### EXERCISE INSTRUCTIONS:
Copy exactly the lines of the data below that run from the line holding "DyPd₂In & Fm3̄m, no." through the line holding "NaCl-type magnesium telluride", both ends included.

### SUPPLIED DATA:
DFT results

crystal & symmetry & case & functional & remark & result & experiment \\
\hline
DyPd₂In & Fm3̄m, no. 225 & - & PBEsol+U & doubtful: the run may have ended in a false, metastable or unconverged electronic or spin state & total magnetic moment per atom 1.1 μB/atom & - \\
TiV₂Si₆ & C222, no. 21 & neutral vanadium-site vacancy, 36-atom cell, from the pure elements & HSE06 & doubtful: it includes the strain energy of another functional's geometry & formation energy E_f 4.1 eV & - \\
ilmenite nickel titanate & R3̄, no. 148 & - & DD-RSH-CAM & not the ground state & computed maximum gap around the Fermi energy 5.182 eV; computed energy of the lowest unoccupied state relative to the highest occupied state 5.182 eV; maximum spin magnetic moment on a single atom 1.811 μB & ordered moment 2.3 μB (for Ni, neutron diffraction) \\
La₅NS₄ & R3̄m, no. 166 & - & SevenNet-0 (machine-learned potential) & without LO-TO splitting & ω_max(Γ) 284 cm-1 & - \\
Zr3NbC2N2 & P-6m2 & - & PET-OMat-S (machine-learned potential) & - & elastic constant C44 113.5 GPa; Voigt-Reuss-Hill Poisson ratio ν_VRH 0.255; longitudinal wave velocity of the polycrystalline aggregate 7.628 km/s; transverse acoustic velocity vT in polycrystalline form 4.375 km/s; elastic-constant Debye temperature TD 629.1 K & - \\
ScZrSi & P31m, no. 157 & - & HSEsol & - & density of states N(E) averaged over approximately EF ± 0.4 eV 0.761 states/eV per atom & - \\
V₄Cu₃Ni & Fmm2, no. 42 & - & PBEsol & - & V/N 12 Å^3/atom & - \\
NaCl-type magnesium telluride & - & - & vdW-DF-cx & doubtful & hole effective mass mh* harmonically averaged over directions 0.440 mₑ & - \\
Pt₄CoCuAl₆ & I4/mmm, no. 139 & - & r2SCAN & doubtful: the cell and its end members may not have kept one structure & excess enthalpy over a mechanical mixture of P4/mmm Pt₂CoAl₃ and P4/mmm Pt₂CuAl₃ 5.574 meV atom⁻¹ & - \\
Pb₄Cd₃Te₂SSe₄ & Cm, no. 8 & - & MS-B86bl & doubtful: it includes the strain energy of another functional's geometry & excess enthalpy over a mechanical mixture of Cm Pb₄Cd₃S₃Se₄ and Cm Pb₄Cd₃Te₃Se₄ 5.883 meV atom⁻¹ & - \\
SrCu₂Si₂ & I4/mmm, no. 139 & - & PBEsol & - & enthalpy of formation -0.4 eV atom⁻¹ & - \\
SrZnO₂ (strontium zinc oxide) & P3₁21, no. 152 & (101̄0) surface plane, 11.4 Å film & rigid-ion Morse (force field) & - & surface formation energy 1.1 J m⁻² & - \\
CaAl₂Te₄ & Cccm, no. 66 & Bi substitutional on Te (site 2 of 2), 1 in 16 & PBEsol & - & substitution energy 1.9 eV & - \\
Mn₂Fe₃Pd(010) & C2/m, no. 12 & 5.3 Å film & HSE06 & - & computed band gap 0.0 eV & - \\
KScSeTe & R3m & neutral K vacancy, 28-atom cell, from the pure elements & HSE06 & doubtful: it includes the strain energy of another functional's geometry & formation energy E_f 2.6 eV & - \\
Y₃NiLiCuAl₃ & P6̄2c, no. 190 & - & optPBE-vdW & doubtful: it includes the strain energy of another functional's geometry & excess enthalpy over a mechanical mixture of P6̄2m Y₃NiCu₂Al₃ and P6̄2m Y₃NiLi₂Al₃ 8.627 meV atom⁻¹ & - \\
Rh4As4Te3Se & R3 & - & HSE06 & - & computed band gap 0.9 eV & - \\
SiSn & P-3m1 & (10-10) surface, 3.7 Å film, hydrogen-capped & r2SCAN & - & electron affinity χ 3.2 eV & - \\
MgLa2RhO6 & P21/c & (010) surface, 5.6 Å film & PBEsol & - & total magnetic moment per atom 0.1 μB/atom & - \\
Rh₃Co₇ & Cm, no. 8 & Ag substitutional on Rh (next to 10 Co and 2 Rh), 1 in 9 & r2SCAN & - & density of states N(E) averaged over approximately EF ± 0.4 eV 0.824 states/eV per atom; spin polarization near the Fermi level -59.04 %; M_tot per cell 45.28 μB; maximum spin magnetic moment on a single atom 2.051 μB & - \\
indium vanadate-I & - & Hg substitutional on In (site 1 of 2), 1 in 4 & r2SCAN & - & M_tot per cell 1 μB; maximum spin magnetic moment on a single atom 0.172 μB & - \\
IrNi₅(010) & Cm, no. 8 & 6.4 Å film & PBEsol & - & density of states N(E) averaged over approximately EF ± 0.2 eV 1.650 states/eV per atom; spin polarization near the Fermi level -55.92 %; maximum spin magnetic moment on a single atom 0.808 μB & - \\
W2Ti3V3Si8 & Pmm2 & Mn substituting for W (next to 6 Si, 2 Ti and 4 W), 1 in 4 & PBEsol & - & substitution energy -0.4 eV & - \\
Ca₃NTe & Pm3̄m, no. 221 & neutral Te-site vacancy, 40-atom cell & r2SCAN & - & density of states N(E) averaged over approximately EF ± 0.4 eV 0.379 states/eV per atom & - \\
transition-state theory on ωB97M-V//r²SCAN+rVV10 gives the reaction OH* + Si(OH)(OtBu)3 → C12H27O4Si* + H2O (Si(OH)(OtBu)3 = tris(tert-butoxy)(hydroxy)silane) on SiOCH model surface of methylated a-SiO₂ (2.8 Si-CH₃/nm², 1.4 OH/nm²) (1.45 nm² cell, gas at 10 Pa) (remark: r2SCAN+rVV10 missed its lab check on sticking probabilities; one patch of a glass that a learned potential made; the slab may have a lower form; with estimated vibrations) a log k (base 10, k in s⁻¹) for the surface reaction from the adsorbed state at 250 °C of -2.0. transition-state theory on rev-vdW-DF2//r²SCAN+rVV10 gives the reaction Ru(cymene)(chd) → Ru(cymene)* + chd* (with further changes of bonds; Ru(cymene)(chd) = (1,3-cyclohexadiene)(p-cymene)ruthenium) on bare TiSi₂(001) in the C54 phase (1.57 nm² cell, gas at 10 Pa) (remark: this method missed its lab check on sticking probabilities; a higher saddle may lie on the way; the adsorbed molecule has a nearly broken bond; the slab has a lower form; with estimated vibrations) a log k (base 10, k in s⁻¹) for the surface reaction from the adsorbed state at 250 °C of 6.5. transition-state theory on optB88-vdW//r²SCAN+rVV10 predicts that the reaction HfCp(NMe2)3 → Hf(C5H5)(NMe2)2* + NMe2* (HfCp(NMe2)3 = (cyclopentadienyl)tris(dimethylamido)hafnium) at a full inhibitor layer of 3-hexyne (bound by hexyne → C6H9* + ½ H2; 3.2 per nm²), less one molecule per cell, on pristine Ru(0001) (1.57 nm² cell, gas at 10 Pa) (remark: not checked against measurements; with estimated vibrations) has a log k (base 10, k in s⁻¹) for the surface reaction from the adsorbed state at 250 °C of -16.9. transition-state theory on HSE06-D3(BJ)//r²SCAN+rVV10 gives the reaction [C2H3O2]* + MoCl5 → Cl* + [C2H3O2]MoCl4 at a full inhibitor layer of acetic acid (bound by AcOH + NH2* → C2H3O2* + NH3; 4.3 per nm²), less one molecule per cell, on amorphous Si3N4 with 4.3 NH2 and 4.3 NH per nm² (1.16 nm² cell, gas at 10 Pa) (remark: not checked against measurements; its edge-sharing tetrahedra may be unusually reactive; one patch of a glass that a learned potential made; the slab has a lower form; with estimated vibrations) a log k (base 10, k in s⁻¹) for the surface reaction from the adsorbed state at 400 °C of -4.5. transition-state theory on rev-vdW-DF2//r²SCAN+rVV10 predicts that the reaction Ru(dmbd)(CO)3 → Ru(CO)3* + dmbd* (Ru(dmbd)(CO)3 = tricarbonyl(2,3-dimethylbutadiene)ruthenium) at a full inhibitor layer of aniline (bound by aniline → C6H6N* + ½ H2; 4.5 per nm²) on bare TiN(100) (1.78 nm² cell, gas at 10 Pa) (remark: not checked against measurements; from a constrained structure, not a true saddle; its electronic state is in doubt; the inhibitors move aside, over an unknown barrier; with estimated vibrations) has a log k (base 10, k in s⁻¹) for the surface reaction from the adsorbed state at 250 °C of -48.1. transition-state theory on optB88-vdW//r²SCAN+rVV10 predicts that the reaction [C5H14NSi]* + AlMe3 → Me* + [C5H14NSi]AlMe2* (AlMe3 = trimethylaluminium) at a full inhibitor layer of (dimethylamino)trimethylsilane (bound by SiMe3(NMe2) → SiC5H14N* + ½ H2; 2.0 per nm²) on pristine W(110) (1.48 nm² cell, gas at 10 Pa) (remark: not checked against measurements; from a constrained structure, not a true saddle; with estimated vibrations) has a log k (base 10, k in s⁻¹) for the surface reaction from the adsorbed state at 250 °C of 9.3. transition-state theory on rev-vdW-DF2//r²SCAN+rVV10 predicts that the reaction [C5H7O2]* + HfI4 → I* + [C5H7O2]HfI3* at a full inhibitor layer of acetylacetone (enol) (bound by Hacac + OH* → C5H7O2* + H2O; 3.3 per nm²), less one molecule per cell, on amorphous HfO₂ surface with an OH density of 6.7 nm⁻² (1.19 nm² cell, gas at 10 Pa) (remark: not checked against measurements; from a constrained structure, not a true saddle; one patch of a glass that a learned potential made; the constraint may raise the top; with estimated vibrations) has a log k (base 10, k in s⁻¹) for the surface reaction from the adsorbed state at 250 °C of -5.1. transition-state theory on optB88-vdW//r²SCAN+rVV10 gives the reaction MoOF5* + H2 → MoHF5(OH)* on amorphous Al2O3 with 7.2 OH per nm², carrying the product of MoF6 → MoF5* + F* (with one of the surface's O pulled off it and onto the Mo in the product's settled form, so that the unit has no bond to the surface) (1.11 nm² cell, gas at 10 Pa) (remark: not checked against measurements; one patch of a glass that a learned potential made; the precursor's own reaction is doubtful; the slab has a lower form; with estimated vibrations) a log k (base 10, k in s⁻¹) for the surface reaction from the adsorbed state at 250 °C of -11.6.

Simulation summary

Ba2InGe3 (space group No. 8) was studied in r²SCAN, where its Ba 5p orbital occupancy per atom equals 5.9, its band center ε_5p − EF of occupied Ba states equals -13.85 eV, its In 5s orbital occupancy per atom equals 1.3, its band center ε_5s − EF of occupied In states equals -5.72 eV, its In 5p orbital occupancy per atom equals 2.4 and its band center ε_5p − EF of occupied In states equals -2.69 eV.
Within r²SCAN shifted to the HSE06 gap, Mg2Zn2As3 (space group C2/m) is found to have a calculated absorption onset relative to the band gap of 0.30 eV, a lowest photon energy with direct absorption coefficient α_dir ≥ 10 μm⁻¹ of 1.98 eV, an α_dir(589 nm) of 12 per μm and an ideal PCE at 0.5 μm absorber thickness (direct transitions only) of 13.1 %.
Within r²SCAN+rVV10, alpha-BiBr (space group No. 12) is found to have a m*_DOS (electrons) of 0.32 m_0, an effective DOS Nc (T = 300 K) of 4.6e+18 per cm³, a splitting between the lowest and second-lowest conduction bands of 0.01 eV, a hole mass of 0.62 m_0, a density-of-states mass md* for holes of 0.68 m_0 and an effective density of states in the valence band at 300 K of 1.4e+19 per cm³.
Ba2Pt3ZnSi4 (space group No. 115) was studied in r²SCAN, where its density of states at the Fermi level equals 0.44 per eV per atom.
Within r²SCAN, CaMg14Zr (space group No. 123) is found to have a Zr 4d orbital occupancy per atom of 4.0 and a band center ε_4d − EF of occupied Zr states of -1.11 eV.
Sc5MgZr2 (space group No. 2) was studied in r²SCAN, where its dNN(Sc–Zr) equals 2.94 angstrom, its dNN(Sc–Mg) equals 3.05 angstrom and its nearest-neighbour spacing d(Sc–Sc) equals 3.05 angstrom.
Within r²SCAN, marcasite CoS2 is found to have an ε2 at 0.5 eV excluding the intraband (Drude) term of 22, an ε2 at 0.75 eV excluding the intraband (Drude) term of 16, an ε2 at 1 eV excluding the intraband (Drude) term of 8.8, an ε2 at 1.25 eV excluding the intraband (Drude) term of 4.6, an ε2 at 1.5 eV excluding the intraband (Drude) term of 3.5 and an ε2 at 2 eV excluding the intraband (Drude) term of 7.3.
NbWMo (space group No. 107) was studied in r²SCAN, where its worst-axis ρ0λ equals 11.6 ×10⁻¹⁶ Ω m².
Within r²SCAN+rVV10, C14H16N2O6Zn (space group P-1) is found to have a stiffness matrix element C45 of -6.1 GPa, a stiffness matrix element C46 of -4.3 GPa and a stiffness matrix element C56 of 6.7 GPa.
Y5AsTe5 (space group No. 12) was studied in r²SCAN+rVV10, where its stiffness matrix element C44 equals 23.2 GPa, its stiffness matrix element C55 equals 47.2 GPa, its stiffness matrix element C66 equals 23.4 GPa, its stiffness matrix element C15 equals -18.5 GPa, its stiffness matrix element C25 equals 1.1 GPa and its stiffness matrix element C35 equals 15.4 GPa.
C10H12S4 (space group No. 2) was studied in r²SCAN+rVV10, where its B/G equals 1.73, its longitudinal elastic wave velocity (vl) equals 3.84 km/s, its sound velocity vT (shear mode) equals 2.19 km/s, its vm equals 2.44 km/s, its Debye temp. equals 332 K and its κ_min equals 0.96 W/m·K.
Within HSE06, NaFeAs2O7 (space group No. 5) is found to have a calculated energy band gap of 4.20 eV.
Within r²SCAN+rVV10 shifted to the HSE06 gap, Gd6FeCl10 (space group No. 2) is found to have a refractive index at 589 nm for light polarized at 11° to b of 2.20, a principal refractive index at 589 nm (30° from a) of 2.45 and a 589 nm refractive index for polarization 16° off the c-axis of 2.82.
Sc5TeSe5 (space group C2/m) was studied in r²SCAN, where its ħω_p (intraband, unscreened) equals 3.48 eV, its minimum unscreened plasma energy over polarizations equals 2.88 eV, its first (lowest) plasmon energy equals 18.04 eV, its fraction of incident sunlight absorbed by an opaque specimen equals 62 %, its daylight transmission at 10 nm thickness equals 79 % and its width of the hyperbolic frequency range equals 0.00 eV.
Within r²SCAN, La4Cu2N (space group No. 12) is found to have a G of 18.9 GPa, a Young's modulus of elasticity of 50.6 GPa, a Poisson ratio of 0.34, a ρ of 6.62 g cm⁻³, a hydrostatic bulk modulus of 51.9 GPa and a universal anisotropy of 0.42.
Within r²SCAN+rVV10, PbInSnBr5 (space group No. 15) is found to have a dNN(Sn–Br) of 2.73 angstrom, a dNN(Pb–Br) of 3.00 angstrom and a dNN(In–Br) of 3.07 angstrom.
Within r²SCAN, BaMg2Zn2Sn2 (space group R-3m) is found to have a stiffness matrix element C11 of 74.5 GPa, a stiffness matrix element C12 of 32.6 GPa, a stiffness matrix element C13 of 21.9 GPa, a stiffness matrix element C33 of 79.8 GPa, a stiffness matrix element C44 of 31.8 GPa and a stiffness matrix element C14 of 14.0 GPa.
Ba2PdS3 (space group Immm) was studied in r²SCAN+rVV10, where its real part ε1 of the complex permittivity for 633 nm light equals 5.7 and its imaginary part of the dielectric function at 633 nm equals 1.7.
Zr6Ga3C2N (space group No. 12) was studied in r²SCAN (remark: metallic, and in good metals electrons carry most of the heat), where its B/G equals 1.59, its longitudinal elastic wave velocity (vl) equals 6.21 km/s, its sound velocity vT (shear mode) equals 3.63 km/s, its vm equals 4.03 km/s, its Debye temp. equals 470 K and its κ_min equals 1.2 W/m·K.
KVO2(HPO4) (space group Pbca) was studied in r²SCAN shifted to the HSE06 gap, where its lowest photon energy with direct absorption coefficient α_dir ≥ 1 μm⁻¹ equals 3.91 eV, its calculated absorption onset relative to the band gap equals 0.08 eV, its lowest photon energy with direct absorption coefficient α_dir ≥ 10 μm⁻¹ equals 4.21 eV, its α_dir(589 nm) equals 0.00 per μm and its ideal PCE at 0.5 μm absorber thickness (direct transitions only) equals 0.1 %.
LiSr2BiO (space group No. 123) was studied in r²SCAN shifted to the HSE06 gap, where its n∞ equals 2.88, its ε_inf equals 8.31, its 589 nm refractive index equals 3.20, its birefringence Δn at long wavelengths equals 0.256, its birefringence Δn at 589 nm equals 0.307 and its lowest photon energy with direct absorption coefficient α_dir ≥ 1 μm⁻¹ equals 0.69 eV.
SrPt4Si12 (space group No. 204) was studied in r²SCAN, where its intensity reflection coefficient at 450 nm equals 43 %, its intensity reflection coefficient at 550 nm equals 41 %, its intensity reflection coefficient at 633 nm equals 50 % and its intensity reflection coefficient at 650 nm equals 53 %.
The 193Ir Mössbauer spectrum of Y3Mg3IrCuAu (space group P-6) was studied in r²SCAN, where its Ir isomer shift δ (vs. Ir metal) equals 2.15 mm/s.
Sc8Si3Te4Se (space group No. 166) was studied in r²SCAN, where its volume-normalised absorption cross-section of a small spherical particle in water over 400–700 nm equals 15 μm²/μm³ and its volume-normalised absorption cross-section of a small spherical particle in water over 700–1350 nm equals 5.3 μm²/μm³.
DFT results

Hf9W4S (P63/mmc), neutral S interstitial, 28-atom cell, from the pure elements by DFT-PBEsol → defect formation energy -2.78 eV
H2CdO2 (P-3m1), neutral O vacancy, under +1% of biaxial strain in the (0001) plane (on the ordered crystal's own axes), 45-atom cell, from the pure elements by DFT (LDA) (remark: doubtful: it includes the strain energy of another functional's geometry) → defect formation energy 3.81 eV
InCu7O4 (C2/m), neutral O vacancy (3-fold site), 24-atom cell, from the pure elements by DFT-r2SCAN → defect formation energy 2.52 eV
Ge1 Si6 Sn1 (R3m), point defect V_Ge^0, vs. pure elements, 32 atoms/cell by DFT-r2SCAN → defect formation energy 2.72 eV
In2 P2 Sr1 (P63/mmc), point defect Li_i^0, vs. pure elements, 30 atoms/cell by DFT (LDA) (remark: doubtful: it includes the strain energy of another functional's geometry) → defect formation energy -0.21 eV
TaInSe2 (P3m1), neutral In vacancy, 36-atom cell, from the pure elements by PET-OMAD-S (machine-learned potential) → defect formation energy 0.83 eV
Mg1 O3 Zn2 (P63mc), point defect V_Zn^0 (site 1 of 2), vs. pure elements, 48 atoms/cell by DFT-PBEsol → defect formation energy 5.70 eV
ScInN2 (P3m1), neutral In vacancy, under -2% of biaxial strain in the (0001) plane, 36-atom cell, from the pure elements by PW91 (remark: doubtful: it includes the strain energy of another functional's geometry) → defect formation energy 6.01 eV
Ge3 N8 Si3 (P-6), point defect Ge_Si^0, vs. pure elements, 28 atoms/cell by DFT-PBEsol → defect formation energy 2.45 eV
NaPd3O4 (Pm-3n), neutral Pd vacancy, 32-atom cell, from the pure elements by DFT-PBE → defect formation energy 2.59 eV
Bi2 Mn1 Te4 (R-3m), point defect V_Te^0 (next to 3 Bi), vs. pure elements, 28 atoms/cell by SevenNet-l3i5 (machine-learned potential) (remark: doubtful: it includes the strain energy of another functional's geometry) → defect formation energy 0.94 eV
Al2 As1 P1 (R3m), point defect P_i^0, -1% biaxial strain in the (0001) plane (cubic {111}), 28-atom supercell, referenced to the pure elements by DFT-PBE (remark: doubtful: it includes the strain energy of another functional's geometry) → defect formation energy 3.30 eV
spinel ZnGa2O4 (Fd-3m), neutral Zn vacancy, 28-atom cell, from the pure elements by DFT (LDA) (remark: doubtful: it includes the strain energy of another functional's geometry) → defect formation energy 7.18 eV
Al1 Ga1 In2 O6 (R3), point defect Li_i^0, vs. pure elements, 40 atoms/cell by DFT (LDA) (remark: doubtful: it includes the strain energy of another functional's geometry) → defect formation energy -0.47 eV
S1 Te1 Ti1, point defect V_Ti^0 in a sheet, 36-atom simulation cell, biaxially strained in-plane by +1%, relative to the pure elements by MACE-MPA-0 (machine-learned potential) → defect formation energy 3.83 eV
Al1 B1 N2 (Pmc21), point defect V_N^0 (next to 2 Al and 2 B), vs. pure elements, 64 atoms/cell by MACE-MPA-0 (machine-learned potential) → defect formation energy 4.48 eV
Cr2 Se1 Te1 (P-3m1), point defect V_Te^0, vs. pure elements, 32 atoms/cell by PET-OMat-S (machine-learned potential) → defect formation energy 2.65 eV
Ba1 O6 Sb2 (P-31m), point defect V_Sb^0, vs. pure elements, 27 atoms/cell by r2SCAN+D3(BJ) (remark: doubtful: it includes the strain energy of another functional's geometry) → defect formation energy 13.45 eV
Hf3 S4 Se2 (P-3m1), point defect H_i^0, vs. pure elements, 36 atoms/cell by AM05 (remark: doubtful: it includes the strain energy of another functional's geometry) → defect formation energy 0.75 eV
Ge2 N4 Si1 (Pm), point defect V_N^0 (site 8 of 8), vs. pure elements, 28 atoms/cell by DFT-PBEsol → defect formation energy 2.50 eV
Al1 N5 Sc4 (R-3m), point defect O_i^0, vs. pure elements, 40 atoms/cell by DFT-PBEsol (remark: doubtful: it includes the strain energy of another functional's geometry) → defect formation energy 0.42 eV
In1 Li2 Lu1 (Fm-3m), point defect V_Lu^0, vs. pure elements, 32 atoms/cell by MACE-MPA-0 (machine-learned potential) → defect formation energy 0.28 eV
zinc-blende CdTe, point defect V_Cd^0, Cd-rich limit, 32-atom supercell by MACE-MPA-0+D3(BJ) (machine-learned potential) → defect formation energy 1.23 eV
B1 Be2 F2 O3 Rb1 (R32), point defect V_B^0, vs. pure elements, 36 atoms/cell by DFT-PBE → defect formation energy 11.38 eV
Li1 Na1 Nb2 O6 (R3), point defect Na_Li^0, vs. pure elements, 40 atoms/cell by MACE-MPA-0 (machine-learned potential) → defect formation energy 0.22 eV
H1 In1 O2 (Pmn21), point defect V_O^0 (site 2 of 2), vs. pure elements, 32 atoms/cell by DFT-r2SCAN → defect formation energy 4.47 eV
Al2AsSb (P1), neutral Al vacancy (site 5 of 6), 24-atom cell, from the pure elements by DFT-PBE → defect formation energy 2.62 eV
C1 N1 Nb1 Ta1 (Pm), point defect V_Ta^0 (site 1 of 3), vs. pure elements, 24 atoms/cell by PET-OMat-S (machine-learned potential) → defect formation energy 2.63 eV
Al1 Ga1 H6 (Imma), point defect V_H^0 (next to 2 Ga), vs. pure elements, 32 atoms/cell by PET-MAD-S 1.6+D3(BJ) (machine-learned potential) → defect formation energy 0.17 eV
Hf1 O8 Zr3 (Pmm2), point defect V_O^0 (site 2 of 6), vs. pure elements, 24 atoms/cell by SevenNet-0 (machine-learned potential) → defect formation energy 6.09 eV
demicheleite-(Cl) (BiSCl) (Pnma), neutral Cl vacancy, 24-atom cell, from the pure elements by DFT-r2SCAN (remark: doubtful: it includes the strain energy of another functional's geometry) → defect formation energy 2.81 eV
Al1 C2 In1 Ti4 (P-6m2), point defect V_In^0, vs. pure elements, 32 atoms/cell by PBE+rVV10L (remark: doubtful: it includes the strain energy of another functional's geometry) → defect formation energy 2.16 eV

### SOLUTION:
DyPd₂In & Fm3̄m, no. 225 & - & PBEsol+U & doubtful: the run may have ended in a false, metastable or unconverged electronic or spin state & total magnetic moment per atom 1.1 μB/atom & - \\
TiV₂Si₆ & C222, no. 21 & neutral vanadium-site vacancy, 36-atom cell, from the pure elements & HSE06 & doubtful: it includes the strain energy of another functional's geometry & formation energy E_f 4.1 eV & - \\
ilmenite nickel titanate & R3̄, no. 148 & - & DD-RSH-CAM & not the ground state & computed maximum gap around the Fermi energy 5.182 eV; computed energy of the lowest unoccupied state relative to the highest occupied state 5.182 eV; maximum spin magnetic moment on a single atom 1.811 μB & ordered moment 2.3 μB (for Ni, neutron diffraction) \\
La₅NS₄ & R3̄m, no. 166 & - & SevenNet-0 (machine-learned potential) & without LO-TO splitting & ω_max(Γ) 284 cm-1 & - \\
Zr3NbC2N2 & P-6m2 & - & PET-OMat-S (machine-learned potential) & - & elastic constant C44 113.5 GPa; Voigt-Reuss-Hill Poisson ratio ν_VRH 0.255; longitudinal wave velocity of the polycrystalline aggregate 7.628 km/s; transverse acoustic velocity vT in polycrystalline form 4.375 km/s; elastic-constant Debye temperature TD 629.1 K & - \\
ScZrSi & P31m, no. 157 & - & HSEsol & - & density of states N(E) averaged over approximately EF ± 0.4 eV 0.761 states/eV per atom & - \\
V₄Cu₃Ni & Fmm2, no. 42 & - & PBEsol & - & V/N 12 Å^3/atom & - \\
NaCl-type magnesium telluride & - & - & vdW-DF-cx & doubtful & hole effective mass mh* harmonically averaged over directions 0.440 mₑ & - \\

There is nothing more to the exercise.